EXERCISE DETAILS
Restate word for word the span that opens with the line containing "O6RuSnSr2 & No." and closes with the final line of the data; give only those lines.

Dataset excerpts:
Simulation summary

compound & symmetry & theory & remark & enthalpy of formation [eV/atom] & measured \\
\hline
Li2PtZn & P4/mmm & RPBE & doubtful: it includes the strain energy of another functional's geometry & -0.3 & - \\
CaCdF4 & No. 65 & GGA-PBEsol & - & -3.0 & - \\
IrNbSi & No. 62 & DFT-LDA & doubtful: it includes the strain energy of another functional's geometry & -0.9 & - \\
tungsten mononitride (WN) & No. 186 & PET-MAD-S 1.6 (machine-learned potential) & - & -0.2 & WN (δ, WC-type, P-6m2): formation enthalpy -24.5 kJ/mol (298 K) \\
Cl6TiZn & No. 148 & GGA-PBE & doubtful: it includes the strain energy of another functional's geometry & -1.3 & - \\
Bi4Ga3In & No. 8 & GGA-PBE & - & 0.0 & - \\
BaDyFe2O5 & No. 51 & PBE+U & - & -2.6 & - \\
Fe2Hf & No. 227 & SevenNet-0 (machine-learned potential) & - & -0.4 & - \\
NiO3Sc & No. 99 & DFT-LDA & - & -2.1 & - \\
HfS4Sn & No. 74 & PBE+rVV10L & doubtful: it includes the strain energy of another functional's geometry & -1.0 & - \\
Al2C3N3Nb8 & No. 164 & GGA-PBEsol & - & -0.9 & - \\
MoO8W3 & No. 187 & rVV10 & - & -2.0 & - \\
NbSiC2 & P63mc & TPSS & doubtful: it includes the strain energy of another functional's geometry & 0.1 & - \\
Lu2P3Rb3 & No. 166 & PET-OMAD-S (machine-learned potential) & - & -0.4 & - \\
GeS8Sb4Sn & No. 8 & PET-OMAD-S (machine-learned potential) & - & -0.2 & - \\
ferric niobate (FeNbO4) & No. 22 & GGA-PBE & - & -2.0 & - \\
InPS2 & No. 187 & GGA-PBE & doubtful: it includes the strain energy of another functional's geometry & 0.2 & - \\
SnTe8W & No. 89 & PET-OMat-S (machine-learned potential) & - & 0.0 & - \\
Cl6Cs2CuGa & No. 225 & GGA-PBEsol & - & -1.4 & - \\
C8Si7Sn & No. 156 & GGA-PBE & - & -0.1 & - \\
C7GeSi6 & No. 160 & r2SCAN+rVV10 & doubtful: it includes the strain energy of another functional's geometry & 0.7 & - \\
SiTa & No. 119 & r²SCAN & - & 0.2 & - \\
O6RuSnSr2 & No. 87 & GGA-PBEsol & - & -2.1 & - \\
Ba2GaNbO6 & No. 25 & GGA-PBE & - & -2.6 & - \\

EXPECTED ANSWER
O6RuSnSr2 & No. 87 & GGA-PBEsol & - & -2.1 & - \\
Ba2GaNbO6 & No. 25 & GGA-PBE & - & -2.6 & - \\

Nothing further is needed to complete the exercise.